**WORK TO COMPLETE**. Determine the number of lines in the listing that contain "birefringence". Write only that number.

*** Opening DATA SHOWN ***

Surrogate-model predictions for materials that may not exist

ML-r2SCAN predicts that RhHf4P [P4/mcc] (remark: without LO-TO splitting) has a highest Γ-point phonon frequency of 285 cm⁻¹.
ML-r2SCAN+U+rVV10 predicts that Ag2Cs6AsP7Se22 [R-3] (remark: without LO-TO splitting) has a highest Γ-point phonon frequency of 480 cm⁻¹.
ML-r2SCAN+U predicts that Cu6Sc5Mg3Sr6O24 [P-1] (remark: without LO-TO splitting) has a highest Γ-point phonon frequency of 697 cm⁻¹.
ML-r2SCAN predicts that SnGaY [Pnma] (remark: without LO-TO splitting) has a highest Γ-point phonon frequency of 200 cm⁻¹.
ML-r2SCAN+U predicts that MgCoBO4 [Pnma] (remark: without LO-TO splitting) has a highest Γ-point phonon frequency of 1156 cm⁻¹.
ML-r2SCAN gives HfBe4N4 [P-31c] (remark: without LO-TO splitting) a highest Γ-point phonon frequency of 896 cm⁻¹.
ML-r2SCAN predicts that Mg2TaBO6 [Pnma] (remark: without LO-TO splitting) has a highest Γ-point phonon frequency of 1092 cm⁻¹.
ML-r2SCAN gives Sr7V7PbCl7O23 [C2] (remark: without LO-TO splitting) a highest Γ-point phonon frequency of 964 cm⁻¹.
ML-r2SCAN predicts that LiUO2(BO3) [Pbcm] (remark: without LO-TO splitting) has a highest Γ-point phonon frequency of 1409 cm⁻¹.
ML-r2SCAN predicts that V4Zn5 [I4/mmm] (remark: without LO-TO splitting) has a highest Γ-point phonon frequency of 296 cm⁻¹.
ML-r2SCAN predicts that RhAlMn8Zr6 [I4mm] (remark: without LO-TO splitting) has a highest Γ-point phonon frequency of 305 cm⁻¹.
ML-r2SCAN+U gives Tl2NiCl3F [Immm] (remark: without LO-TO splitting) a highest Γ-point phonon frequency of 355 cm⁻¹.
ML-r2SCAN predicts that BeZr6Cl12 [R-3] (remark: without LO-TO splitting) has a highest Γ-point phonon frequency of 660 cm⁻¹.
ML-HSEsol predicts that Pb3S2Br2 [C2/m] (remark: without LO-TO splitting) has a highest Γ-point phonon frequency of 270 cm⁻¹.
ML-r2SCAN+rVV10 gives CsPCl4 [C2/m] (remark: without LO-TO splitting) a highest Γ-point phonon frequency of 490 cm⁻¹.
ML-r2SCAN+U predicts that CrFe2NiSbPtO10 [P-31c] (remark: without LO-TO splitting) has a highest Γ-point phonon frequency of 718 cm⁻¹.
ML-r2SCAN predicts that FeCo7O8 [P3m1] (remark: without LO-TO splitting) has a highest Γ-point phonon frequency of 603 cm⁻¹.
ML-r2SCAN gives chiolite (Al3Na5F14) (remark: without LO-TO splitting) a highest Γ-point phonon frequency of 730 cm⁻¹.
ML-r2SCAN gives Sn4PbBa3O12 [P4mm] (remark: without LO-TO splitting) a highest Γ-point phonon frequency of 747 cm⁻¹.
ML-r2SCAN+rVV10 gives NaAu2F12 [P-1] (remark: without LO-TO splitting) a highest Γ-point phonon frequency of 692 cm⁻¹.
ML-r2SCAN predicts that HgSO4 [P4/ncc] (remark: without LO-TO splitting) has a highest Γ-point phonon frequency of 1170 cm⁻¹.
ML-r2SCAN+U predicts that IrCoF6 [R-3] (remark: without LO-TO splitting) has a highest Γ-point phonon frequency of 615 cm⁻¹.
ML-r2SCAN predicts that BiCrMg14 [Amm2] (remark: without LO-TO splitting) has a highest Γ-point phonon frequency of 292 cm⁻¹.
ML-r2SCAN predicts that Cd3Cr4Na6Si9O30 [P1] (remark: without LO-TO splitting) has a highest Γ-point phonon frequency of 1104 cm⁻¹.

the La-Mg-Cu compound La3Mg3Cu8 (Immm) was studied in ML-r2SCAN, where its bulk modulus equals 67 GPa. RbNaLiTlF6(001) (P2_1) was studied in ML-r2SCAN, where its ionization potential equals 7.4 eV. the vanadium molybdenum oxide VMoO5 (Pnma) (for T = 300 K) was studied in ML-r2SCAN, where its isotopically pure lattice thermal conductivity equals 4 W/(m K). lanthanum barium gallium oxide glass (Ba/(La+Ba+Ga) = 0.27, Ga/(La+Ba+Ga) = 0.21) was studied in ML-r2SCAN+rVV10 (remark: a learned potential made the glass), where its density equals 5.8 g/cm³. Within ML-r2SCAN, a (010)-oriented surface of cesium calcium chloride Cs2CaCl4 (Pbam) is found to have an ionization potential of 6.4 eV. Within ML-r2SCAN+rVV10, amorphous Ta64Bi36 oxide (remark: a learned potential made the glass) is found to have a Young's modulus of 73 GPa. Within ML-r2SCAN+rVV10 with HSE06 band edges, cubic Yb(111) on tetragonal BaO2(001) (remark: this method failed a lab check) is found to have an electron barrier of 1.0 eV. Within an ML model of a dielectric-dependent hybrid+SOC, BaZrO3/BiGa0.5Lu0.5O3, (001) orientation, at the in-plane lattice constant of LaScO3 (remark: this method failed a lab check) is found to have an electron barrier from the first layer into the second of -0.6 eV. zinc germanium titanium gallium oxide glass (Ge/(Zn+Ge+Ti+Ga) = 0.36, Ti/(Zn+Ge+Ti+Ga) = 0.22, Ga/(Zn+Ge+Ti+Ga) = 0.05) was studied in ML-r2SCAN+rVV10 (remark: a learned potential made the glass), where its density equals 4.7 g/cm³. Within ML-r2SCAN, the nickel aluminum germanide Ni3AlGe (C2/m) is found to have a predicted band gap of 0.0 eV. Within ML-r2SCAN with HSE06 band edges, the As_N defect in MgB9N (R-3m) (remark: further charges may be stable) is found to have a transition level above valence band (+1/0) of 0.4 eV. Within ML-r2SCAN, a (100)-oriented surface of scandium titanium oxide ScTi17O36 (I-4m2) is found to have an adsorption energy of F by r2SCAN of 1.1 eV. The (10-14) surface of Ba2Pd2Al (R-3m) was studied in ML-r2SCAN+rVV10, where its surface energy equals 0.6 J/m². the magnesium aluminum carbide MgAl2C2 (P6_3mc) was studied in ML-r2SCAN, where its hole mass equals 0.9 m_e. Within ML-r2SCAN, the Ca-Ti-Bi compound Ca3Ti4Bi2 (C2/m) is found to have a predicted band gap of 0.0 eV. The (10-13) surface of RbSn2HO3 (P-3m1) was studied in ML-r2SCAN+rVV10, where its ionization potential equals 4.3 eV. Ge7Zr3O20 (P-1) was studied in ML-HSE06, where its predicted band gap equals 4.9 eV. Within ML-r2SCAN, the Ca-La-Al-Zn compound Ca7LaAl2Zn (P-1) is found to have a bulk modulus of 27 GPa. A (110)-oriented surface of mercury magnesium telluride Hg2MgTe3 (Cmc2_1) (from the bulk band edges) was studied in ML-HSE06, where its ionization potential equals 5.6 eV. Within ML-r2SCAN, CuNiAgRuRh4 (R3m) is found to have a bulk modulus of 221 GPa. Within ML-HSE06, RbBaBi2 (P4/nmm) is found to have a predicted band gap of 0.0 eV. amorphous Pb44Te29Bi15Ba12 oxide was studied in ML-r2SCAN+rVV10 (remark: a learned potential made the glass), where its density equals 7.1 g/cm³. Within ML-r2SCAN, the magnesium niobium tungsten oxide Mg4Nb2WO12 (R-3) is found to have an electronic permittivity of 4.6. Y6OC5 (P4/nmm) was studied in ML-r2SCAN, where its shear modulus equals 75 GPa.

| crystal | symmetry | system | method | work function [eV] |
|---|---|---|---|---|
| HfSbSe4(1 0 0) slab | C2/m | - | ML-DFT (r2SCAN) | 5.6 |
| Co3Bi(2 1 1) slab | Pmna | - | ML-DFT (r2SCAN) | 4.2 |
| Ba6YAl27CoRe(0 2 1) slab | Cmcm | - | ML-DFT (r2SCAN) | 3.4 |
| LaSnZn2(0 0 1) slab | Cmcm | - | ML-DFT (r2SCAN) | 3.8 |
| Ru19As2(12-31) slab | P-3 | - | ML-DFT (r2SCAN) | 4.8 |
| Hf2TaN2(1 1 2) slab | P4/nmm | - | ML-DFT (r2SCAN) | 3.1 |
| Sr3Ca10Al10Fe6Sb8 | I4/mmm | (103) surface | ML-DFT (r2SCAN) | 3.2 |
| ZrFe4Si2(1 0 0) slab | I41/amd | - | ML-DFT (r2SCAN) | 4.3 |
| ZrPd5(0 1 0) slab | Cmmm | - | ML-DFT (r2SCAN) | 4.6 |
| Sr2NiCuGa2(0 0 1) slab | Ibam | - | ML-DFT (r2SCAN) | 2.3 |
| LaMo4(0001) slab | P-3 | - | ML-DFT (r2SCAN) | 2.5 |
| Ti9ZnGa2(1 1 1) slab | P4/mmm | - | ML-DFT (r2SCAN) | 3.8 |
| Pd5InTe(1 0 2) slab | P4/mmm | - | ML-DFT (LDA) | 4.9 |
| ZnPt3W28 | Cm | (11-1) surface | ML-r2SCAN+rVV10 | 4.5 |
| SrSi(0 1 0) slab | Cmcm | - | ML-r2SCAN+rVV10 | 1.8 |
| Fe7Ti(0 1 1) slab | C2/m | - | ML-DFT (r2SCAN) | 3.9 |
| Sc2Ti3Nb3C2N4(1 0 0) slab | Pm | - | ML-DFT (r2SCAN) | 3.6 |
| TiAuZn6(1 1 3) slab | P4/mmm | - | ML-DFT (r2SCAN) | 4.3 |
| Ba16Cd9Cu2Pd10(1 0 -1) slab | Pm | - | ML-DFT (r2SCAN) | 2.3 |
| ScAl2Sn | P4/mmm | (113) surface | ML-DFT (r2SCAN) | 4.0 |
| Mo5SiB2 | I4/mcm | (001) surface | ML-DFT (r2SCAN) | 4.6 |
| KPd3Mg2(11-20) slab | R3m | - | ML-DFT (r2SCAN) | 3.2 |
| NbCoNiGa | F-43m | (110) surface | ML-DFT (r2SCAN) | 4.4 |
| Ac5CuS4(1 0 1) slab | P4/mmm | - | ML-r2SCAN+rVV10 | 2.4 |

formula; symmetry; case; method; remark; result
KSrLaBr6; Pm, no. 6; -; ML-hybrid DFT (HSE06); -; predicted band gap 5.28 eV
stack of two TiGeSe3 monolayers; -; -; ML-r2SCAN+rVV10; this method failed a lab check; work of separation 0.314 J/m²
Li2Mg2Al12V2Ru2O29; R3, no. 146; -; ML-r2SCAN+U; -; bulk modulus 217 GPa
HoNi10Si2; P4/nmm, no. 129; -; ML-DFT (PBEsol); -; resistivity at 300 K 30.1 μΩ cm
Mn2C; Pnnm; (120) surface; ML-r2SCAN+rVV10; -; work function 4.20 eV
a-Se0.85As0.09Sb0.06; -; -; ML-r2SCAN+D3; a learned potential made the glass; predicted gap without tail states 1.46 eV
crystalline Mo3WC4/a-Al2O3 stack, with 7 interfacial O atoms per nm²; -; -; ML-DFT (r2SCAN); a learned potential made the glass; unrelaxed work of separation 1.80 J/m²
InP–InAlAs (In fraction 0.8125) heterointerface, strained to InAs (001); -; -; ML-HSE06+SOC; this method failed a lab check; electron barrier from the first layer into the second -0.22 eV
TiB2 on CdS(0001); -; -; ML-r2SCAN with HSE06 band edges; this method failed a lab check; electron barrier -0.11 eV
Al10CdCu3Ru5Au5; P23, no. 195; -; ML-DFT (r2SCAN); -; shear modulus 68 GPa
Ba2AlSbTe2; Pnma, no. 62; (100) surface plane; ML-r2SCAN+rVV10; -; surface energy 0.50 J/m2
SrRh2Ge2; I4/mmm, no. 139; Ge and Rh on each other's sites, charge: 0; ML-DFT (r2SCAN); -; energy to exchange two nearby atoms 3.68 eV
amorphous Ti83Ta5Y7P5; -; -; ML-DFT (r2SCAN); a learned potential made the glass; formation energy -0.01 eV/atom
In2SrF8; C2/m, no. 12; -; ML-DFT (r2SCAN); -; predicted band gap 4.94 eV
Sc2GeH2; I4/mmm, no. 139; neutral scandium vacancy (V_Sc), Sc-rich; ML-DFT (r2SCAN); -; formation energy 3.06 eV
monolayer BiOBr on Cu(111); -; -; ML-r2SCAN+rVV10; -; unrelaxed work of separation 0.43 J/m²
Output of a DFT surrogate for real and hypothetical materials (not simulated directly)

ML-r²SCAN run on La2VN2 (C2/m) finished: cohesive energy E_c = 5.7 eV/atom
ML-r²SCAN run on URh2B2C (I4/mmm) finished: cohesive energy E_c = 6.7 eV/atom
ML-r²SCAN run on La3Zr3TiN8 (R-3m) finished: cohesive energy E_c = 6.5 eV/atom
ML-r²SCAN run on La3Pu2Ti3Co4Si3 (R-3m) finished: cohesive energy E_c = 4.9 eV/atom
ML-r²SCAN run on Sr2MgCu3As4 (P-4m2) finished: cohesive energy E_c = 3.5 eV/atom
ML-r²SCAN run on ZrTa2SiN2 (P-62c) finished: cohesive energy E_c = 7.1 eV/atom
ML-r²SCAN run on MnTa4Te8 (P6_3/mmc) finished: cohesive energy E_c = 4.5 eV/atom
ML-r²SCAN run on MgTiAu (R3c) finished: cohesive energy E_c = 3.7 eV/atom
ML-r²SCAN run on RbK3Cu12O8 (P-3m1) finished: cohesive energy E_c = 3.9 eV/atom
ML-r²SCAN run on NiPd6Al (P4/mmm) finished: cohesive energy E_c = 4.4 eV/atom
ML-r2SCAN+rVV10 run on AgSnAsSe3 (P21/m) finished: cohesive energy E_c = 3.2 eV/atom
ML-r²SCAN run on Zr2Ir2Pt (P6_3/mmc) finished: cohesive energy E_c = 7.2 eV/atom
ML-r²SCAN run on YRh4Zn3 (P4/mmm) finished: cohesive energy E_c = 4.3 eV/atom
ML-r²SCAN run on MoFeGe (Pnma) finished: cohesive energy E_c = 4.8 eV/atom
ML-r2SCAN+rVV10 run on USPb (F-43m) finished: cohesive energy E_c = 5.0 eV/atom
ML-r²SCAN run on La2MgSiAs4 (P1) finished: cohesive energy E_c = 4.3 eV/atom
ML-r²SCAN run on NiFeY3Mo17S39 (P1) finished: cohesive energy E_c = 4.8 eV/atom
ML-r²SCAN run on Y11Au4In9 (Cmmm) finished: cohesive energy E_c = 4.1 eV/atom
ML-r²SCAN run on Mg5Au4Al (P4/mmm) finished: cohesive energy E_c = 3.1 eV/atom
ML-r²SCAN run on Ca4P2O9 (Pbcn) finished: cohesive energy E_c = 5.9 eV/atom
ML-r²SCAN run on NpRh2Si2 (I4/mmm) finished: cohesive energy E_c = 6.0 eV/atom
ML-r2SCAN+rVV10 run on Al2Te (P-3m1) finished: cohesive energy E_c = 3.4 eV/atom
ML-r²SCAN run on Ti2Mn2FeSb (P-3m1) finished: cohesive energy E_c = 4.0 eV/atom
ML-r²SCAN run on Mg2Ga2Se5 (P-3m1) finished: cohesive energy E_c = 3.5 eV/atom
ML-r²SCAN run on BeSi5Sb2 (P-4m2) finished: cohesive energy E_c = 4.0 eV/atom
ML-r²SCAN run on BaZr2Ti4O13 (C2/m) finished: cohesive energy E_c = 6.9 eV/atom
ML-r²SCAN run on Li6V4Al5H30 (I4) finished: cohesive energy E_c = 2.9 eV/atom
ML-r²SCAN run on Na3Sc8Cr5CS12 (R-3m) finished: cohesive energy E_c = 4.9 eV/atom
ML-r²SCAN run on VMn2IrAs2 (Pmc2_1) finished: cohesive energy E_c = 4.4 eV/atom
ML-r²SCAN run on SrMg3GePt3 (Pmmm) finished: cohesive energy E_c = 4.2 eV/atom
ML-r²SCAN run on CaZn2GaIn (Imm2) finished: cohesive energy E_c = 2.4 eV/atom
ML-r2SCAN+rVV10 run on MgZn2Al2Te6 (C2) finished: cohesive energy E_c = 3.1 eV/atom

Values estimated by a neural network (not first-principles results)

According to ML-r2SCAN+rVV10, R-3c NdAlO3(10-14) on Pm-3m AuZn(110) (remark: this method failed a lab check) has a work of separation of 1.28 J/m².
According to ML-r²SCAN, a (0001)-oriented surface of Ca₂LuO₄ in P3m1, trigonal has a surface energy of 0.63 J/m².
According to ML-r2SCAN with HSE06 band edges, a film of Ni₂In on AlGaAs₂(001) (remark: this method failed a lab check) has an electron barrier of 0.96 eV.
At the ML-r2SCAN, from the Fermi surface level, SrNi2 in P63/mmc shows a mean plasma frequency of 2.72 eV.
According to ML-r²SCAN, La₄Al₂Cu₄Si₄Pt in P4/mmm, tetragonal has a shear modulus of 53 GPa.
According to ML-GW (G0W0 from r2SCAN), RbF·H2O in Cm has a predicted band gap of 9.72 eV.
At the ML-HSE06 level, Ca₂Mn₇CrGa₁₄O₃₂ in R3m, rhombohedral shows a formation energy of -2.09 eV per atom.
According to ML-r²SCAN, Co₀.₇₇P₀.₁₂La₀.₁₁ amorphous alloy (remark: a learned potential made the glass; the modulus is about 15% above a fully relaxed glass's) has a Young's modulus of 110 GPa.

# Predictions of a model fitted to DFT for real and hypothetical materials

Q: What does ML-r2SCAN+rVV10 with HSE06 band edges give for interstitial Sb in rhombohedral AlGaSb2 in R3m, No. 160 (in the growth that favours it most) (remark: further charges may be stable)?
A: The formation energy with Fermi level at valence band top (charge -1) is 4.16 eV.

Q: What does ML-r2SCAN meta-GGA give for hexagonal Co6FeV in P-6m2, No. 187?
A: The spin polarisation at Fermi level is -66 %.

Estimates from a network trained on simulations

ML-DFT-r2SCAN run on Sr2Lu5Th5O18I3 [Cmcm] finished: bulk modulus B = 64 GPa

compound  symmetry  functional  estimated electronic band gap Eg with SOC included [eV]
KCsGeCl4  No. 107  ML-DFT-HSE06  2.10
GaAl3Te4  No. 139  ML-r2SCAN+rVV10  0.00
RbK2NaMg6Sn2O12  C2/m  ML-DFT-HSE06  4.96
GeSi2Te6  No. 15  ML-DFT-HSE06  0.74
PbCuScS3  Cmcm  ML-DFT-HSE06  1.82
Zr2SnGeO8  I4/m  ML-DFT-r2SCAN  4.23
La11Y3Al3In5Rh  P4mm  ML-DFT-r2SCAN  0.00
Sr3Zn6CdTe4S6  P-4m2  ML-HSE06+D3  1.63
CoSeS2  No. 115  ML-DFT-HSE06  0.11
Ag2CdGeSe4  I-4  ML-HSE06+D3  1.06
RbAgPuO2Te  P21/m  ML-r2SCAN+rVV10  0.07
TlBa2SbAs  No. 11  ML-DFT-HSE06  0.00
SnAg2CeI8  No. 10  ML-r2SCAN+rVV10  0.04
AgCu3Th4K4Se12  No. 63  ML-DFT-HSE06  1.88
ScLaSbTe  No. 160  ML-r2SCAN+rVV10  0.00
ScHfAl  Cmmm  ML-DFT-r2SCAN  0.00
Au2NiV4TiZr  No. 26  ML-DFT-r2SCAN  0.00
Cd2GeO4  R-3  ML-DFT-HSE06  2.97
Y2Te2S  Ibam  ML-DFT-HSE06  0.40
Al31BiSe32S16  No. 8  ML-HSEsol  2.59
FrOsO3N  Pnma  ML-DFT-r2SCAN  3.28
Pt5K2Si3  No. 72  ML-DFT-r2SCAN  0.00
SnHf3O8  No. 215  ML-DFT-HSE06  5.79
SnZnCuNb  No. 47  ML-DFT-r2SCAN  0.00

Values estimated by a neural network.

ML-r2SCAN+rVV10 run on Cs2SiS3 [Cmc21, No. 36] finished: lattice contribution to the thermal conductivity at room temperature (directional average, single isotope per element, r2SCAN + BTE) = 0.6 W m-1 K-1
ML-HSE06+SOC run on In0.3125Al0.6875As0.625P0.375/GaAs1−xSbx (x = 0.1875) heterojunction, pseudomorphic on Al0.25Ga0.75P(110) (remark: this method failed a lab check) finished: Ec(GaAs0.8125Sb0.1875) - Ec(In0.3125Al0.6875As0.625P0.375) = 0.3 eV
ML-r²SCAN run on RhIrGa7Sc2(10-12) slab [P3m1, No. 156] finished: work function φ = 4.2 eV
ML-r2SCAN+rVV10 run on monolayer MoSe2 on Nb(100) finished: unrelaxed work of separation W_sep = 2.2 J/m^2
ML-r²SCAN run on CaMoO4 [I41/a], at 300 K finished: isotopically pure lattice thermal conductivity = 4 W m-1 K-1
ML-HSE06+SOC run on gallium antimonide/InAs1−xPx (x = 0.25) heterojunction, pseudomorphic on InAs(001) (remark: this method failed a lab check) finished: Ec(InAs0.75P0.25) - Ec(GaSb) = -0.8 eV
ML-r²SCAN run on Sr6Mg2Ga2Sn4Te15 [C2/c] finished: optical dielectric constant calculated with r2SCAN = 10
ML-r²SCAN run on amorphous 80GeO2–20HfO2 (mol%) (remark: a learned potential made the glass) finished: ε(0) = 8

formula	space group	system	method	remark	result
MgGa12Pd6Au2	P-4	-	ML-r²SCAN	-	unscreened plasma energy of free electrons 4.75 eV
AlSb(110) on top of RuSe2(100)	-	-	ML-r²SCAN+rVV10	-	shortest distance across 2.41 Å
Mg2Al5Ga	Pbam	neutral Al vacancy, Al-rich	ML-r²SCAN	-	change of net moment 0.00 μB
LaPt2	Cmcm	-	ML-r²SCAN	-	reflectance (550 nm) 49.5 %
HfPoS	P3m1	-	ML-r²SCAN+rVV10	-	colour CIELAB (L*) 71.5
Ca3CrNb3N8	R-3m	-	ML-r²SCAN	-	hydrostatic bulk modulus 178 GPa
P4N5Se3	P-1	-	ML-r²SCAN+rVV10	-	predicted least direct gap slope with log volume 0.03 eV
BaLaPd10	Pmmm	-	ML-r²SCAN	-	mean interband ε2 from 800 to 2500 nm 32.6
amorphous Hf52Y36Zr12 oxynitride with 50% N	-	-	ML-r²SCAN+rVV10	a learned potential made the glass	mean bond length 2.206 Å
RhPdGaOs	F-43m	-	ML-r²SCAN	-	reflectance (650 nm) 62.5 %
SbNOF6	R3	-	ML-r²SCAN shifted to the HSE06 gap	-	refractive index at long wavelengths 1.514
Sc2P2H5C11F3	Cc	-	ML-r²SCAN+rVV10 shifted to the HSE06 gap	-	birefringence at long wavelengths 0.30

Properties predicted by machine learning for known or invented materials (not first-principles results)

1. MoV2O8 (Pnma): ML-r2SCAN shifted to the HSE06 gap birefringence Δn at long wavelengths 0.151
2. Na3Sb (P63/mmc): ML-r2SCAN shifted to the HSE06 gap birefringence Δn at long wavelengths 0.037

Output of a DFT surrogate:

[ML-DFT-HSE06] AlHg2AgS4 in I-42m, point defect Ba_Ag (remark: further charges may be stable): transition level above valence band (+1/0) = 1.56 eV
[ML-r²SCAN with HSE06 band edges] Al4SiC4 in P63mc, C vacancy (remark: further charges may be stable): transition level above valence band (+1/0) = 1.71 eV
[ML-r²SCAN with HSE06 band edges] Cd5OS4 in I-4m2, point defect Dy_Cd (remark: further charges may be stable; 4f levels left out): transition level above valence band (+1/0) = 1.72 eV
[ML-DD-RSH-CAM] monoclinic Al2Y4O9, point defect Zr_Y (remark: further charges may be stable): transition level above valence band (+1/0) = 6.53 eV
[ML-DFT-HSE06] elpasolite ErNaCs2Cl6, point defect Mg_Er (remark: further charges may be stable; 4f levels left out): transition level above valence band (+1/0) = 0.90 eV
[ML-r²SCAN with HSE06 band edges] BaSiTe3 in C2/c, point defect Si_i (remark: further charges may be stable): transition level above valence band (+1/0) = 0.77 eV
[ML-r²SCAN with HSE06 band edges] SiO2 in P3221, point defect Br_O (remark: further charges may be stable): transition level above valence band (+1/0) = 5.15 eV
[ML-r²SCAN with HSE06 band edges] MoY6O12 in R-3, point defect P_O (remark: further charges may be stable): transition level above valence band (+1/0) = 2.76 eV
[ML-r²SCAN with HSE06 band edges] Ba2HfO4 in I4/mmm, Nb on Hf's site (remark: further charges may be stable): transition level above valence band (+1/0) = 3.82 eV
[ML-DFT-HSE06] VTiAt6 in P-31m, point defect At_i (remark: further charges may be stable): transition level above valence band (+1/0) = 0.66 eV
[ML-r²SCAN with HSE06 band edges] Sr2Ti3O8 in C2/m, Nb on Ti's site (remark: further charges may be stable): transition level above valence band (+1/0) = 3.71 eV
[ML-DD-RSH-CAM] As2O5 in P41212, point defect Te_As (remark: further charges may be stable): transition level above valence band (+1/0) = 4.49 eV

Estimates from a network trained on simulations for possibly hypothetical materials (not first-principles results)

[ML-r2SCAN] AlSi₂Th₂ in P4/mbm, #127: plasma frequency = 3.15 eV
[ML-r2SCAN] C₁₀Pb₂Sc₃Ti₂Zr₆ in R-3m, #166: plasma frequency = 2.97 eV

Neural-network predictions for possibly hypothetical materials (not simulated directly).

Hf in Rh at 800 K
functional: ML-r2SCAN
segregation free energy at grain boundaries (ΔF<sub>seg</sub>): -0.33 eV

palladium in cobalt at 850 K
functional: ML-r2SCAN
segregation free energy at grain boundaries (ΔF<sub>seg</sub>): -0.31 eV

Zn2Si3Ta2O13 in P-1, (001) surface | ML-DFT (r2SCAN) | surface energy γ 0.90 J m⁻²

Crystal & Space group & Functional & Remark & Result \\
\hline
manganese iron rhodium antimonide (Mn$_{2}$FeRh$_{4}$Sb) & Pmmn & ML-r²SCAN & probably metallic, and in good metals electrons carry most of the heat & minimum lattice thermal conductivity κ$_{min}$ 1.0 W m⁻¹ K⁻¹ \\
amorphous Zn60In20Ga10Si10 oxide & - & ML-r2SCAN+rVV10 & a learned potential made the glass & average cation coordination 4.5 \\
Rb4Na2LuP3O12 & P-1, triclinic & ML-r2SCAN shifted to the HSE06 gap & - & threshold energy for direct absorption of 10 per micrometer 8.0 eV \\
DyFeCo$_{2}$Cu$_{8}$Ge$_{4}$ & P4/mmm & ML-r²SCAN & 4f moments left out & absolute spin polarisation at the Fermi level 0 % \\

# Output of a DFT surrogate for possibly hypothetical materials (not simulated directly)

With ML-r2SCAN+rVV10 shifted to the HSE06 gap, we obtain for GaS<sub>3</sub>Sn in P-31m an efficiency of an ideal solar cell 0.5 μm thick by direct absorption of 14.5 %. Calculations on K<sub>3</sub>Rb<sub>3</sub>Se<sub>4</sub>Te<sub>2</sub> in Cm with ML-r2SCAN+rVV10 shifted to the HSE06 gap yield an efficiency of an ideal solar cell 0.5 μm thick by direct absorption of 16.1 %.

*** Closing DATA SHOWN ***

**TASK ANSWER**. 3